PROBLEM DESCRIPTION
Every line below that includes the word "first" needs to be copied.

RECORDS FOR THIS TASK
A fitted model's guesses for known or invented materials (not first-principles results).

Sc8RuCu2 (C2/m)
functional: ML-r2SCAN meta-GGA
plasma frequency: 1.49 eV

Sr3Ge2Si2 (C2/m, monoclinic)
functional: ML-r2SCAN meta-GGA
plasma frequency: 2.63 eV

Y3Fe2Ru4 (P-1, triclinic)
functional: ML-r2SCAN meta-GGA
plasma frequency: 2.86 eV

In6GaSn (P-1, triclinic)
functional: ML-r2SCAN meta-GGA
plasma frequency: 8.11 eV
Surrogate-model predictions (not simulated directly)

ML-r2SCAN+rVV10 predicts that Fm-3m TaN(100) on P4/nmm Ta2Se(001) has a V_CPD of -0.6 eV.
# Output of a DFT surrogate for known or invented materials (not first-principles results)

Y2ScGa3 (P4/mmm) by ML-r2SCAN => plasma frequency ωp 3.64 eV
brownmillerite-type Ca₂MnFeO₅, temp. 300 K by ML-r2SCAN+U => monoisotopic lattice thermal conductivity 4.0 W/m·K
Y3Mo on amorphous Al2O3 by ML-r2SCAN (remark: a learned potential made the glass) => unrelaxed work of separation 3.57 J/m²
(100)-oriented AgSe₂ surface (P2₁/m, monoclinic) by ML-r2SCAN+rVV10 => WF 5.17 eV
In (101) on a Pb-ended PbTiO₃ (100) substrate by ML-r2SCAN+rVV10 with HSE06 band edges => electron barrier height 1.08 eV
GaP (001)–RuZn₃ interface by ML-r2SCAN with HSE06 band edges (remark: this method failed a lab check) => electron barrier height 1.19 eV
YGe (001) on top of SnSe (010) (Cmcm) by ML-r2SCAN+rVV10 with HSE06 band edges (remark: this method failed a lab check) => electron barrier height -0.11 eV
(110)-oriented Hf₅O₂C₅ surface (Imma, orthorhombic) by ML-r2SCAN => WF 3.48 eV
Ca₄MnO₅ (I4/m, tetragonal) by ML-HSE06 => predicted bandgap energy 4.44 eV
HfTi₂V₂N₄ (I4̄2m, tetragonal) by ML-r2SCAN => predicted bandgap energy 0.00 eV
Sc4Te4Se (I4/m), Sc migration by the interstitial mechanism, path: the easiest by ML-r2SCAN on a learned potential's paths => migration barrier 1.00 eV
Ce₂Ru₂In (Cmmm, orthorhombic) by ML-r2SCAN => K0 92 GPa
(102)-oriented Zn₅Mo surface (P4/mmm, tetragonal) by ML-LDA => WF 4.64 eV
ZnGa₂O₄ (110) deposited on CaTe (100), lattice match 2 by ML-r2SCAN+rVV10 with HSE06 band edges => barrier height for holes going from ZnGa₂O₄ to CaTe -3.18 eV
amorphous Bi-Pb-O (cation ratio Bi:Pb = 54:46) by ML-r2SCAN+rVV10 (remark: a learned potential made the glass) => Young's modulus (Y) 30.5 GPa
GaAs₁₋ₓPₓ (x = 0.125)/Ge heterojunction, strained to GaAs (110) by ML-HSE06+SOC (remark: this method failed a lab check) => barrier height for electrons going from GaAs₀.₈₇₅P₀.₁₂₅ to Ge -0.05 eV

* * *

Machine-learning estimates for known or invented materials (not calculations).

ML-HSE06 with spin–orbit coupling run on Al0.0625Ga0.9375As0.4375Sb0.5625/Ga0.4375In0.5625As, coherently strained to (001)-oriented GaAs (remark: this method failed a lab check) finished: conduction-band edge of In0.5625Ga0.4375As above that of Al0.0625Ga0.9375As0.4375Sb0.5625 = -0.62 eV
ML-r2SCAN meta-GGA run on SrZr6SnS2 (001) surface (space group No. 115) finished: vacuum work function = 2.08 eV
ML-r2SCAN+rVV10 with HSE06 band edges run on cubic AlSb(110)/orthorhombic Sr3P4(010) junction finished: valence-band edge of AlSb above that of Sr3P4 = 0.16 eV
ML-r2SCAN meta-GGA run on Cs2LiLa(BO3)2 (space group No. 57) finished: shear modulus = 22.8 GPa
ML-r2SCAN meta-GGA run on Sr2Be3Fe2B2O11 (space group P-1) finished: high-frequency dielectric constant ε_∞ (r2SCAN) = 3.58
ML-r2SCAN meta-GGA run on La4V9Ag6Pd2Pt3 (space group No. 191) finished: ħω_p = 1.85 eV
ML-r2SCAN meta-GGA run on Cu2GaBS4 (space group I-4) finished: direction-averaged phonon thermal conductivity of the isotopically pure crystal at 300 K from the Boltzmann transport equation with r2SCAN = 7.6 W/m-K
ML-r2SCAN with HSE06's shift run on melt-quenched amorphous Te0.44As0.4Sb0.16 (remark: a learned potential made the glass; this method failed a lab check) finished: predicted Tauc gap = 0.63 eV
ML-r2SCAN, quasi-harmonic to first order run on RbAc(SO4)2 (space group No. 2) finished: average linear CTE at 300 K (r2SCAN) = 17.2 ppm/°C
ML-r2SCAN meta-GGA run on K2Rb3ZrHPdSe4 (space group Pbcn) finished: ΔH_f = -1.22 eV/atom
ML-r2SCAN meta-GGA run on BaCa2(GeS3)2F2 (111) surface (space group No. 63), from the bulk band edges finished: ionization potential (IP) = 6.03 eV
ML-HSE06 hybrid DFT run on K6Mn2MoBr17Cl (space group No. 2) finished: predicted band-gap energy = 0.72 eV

WRITTEN REPLY
A fitted model's guesses for known or invented materials (not first-principles results).
# Output of a DFT surrogate for known or invented materials (not first-principles results)
ML-r2SCAN, quasi-harmonic to first order run on RbAc(SO4)2 (space group No. 2) finished: average linear CTE at 300 K (r2SCAN) = 17.2 ppm/°C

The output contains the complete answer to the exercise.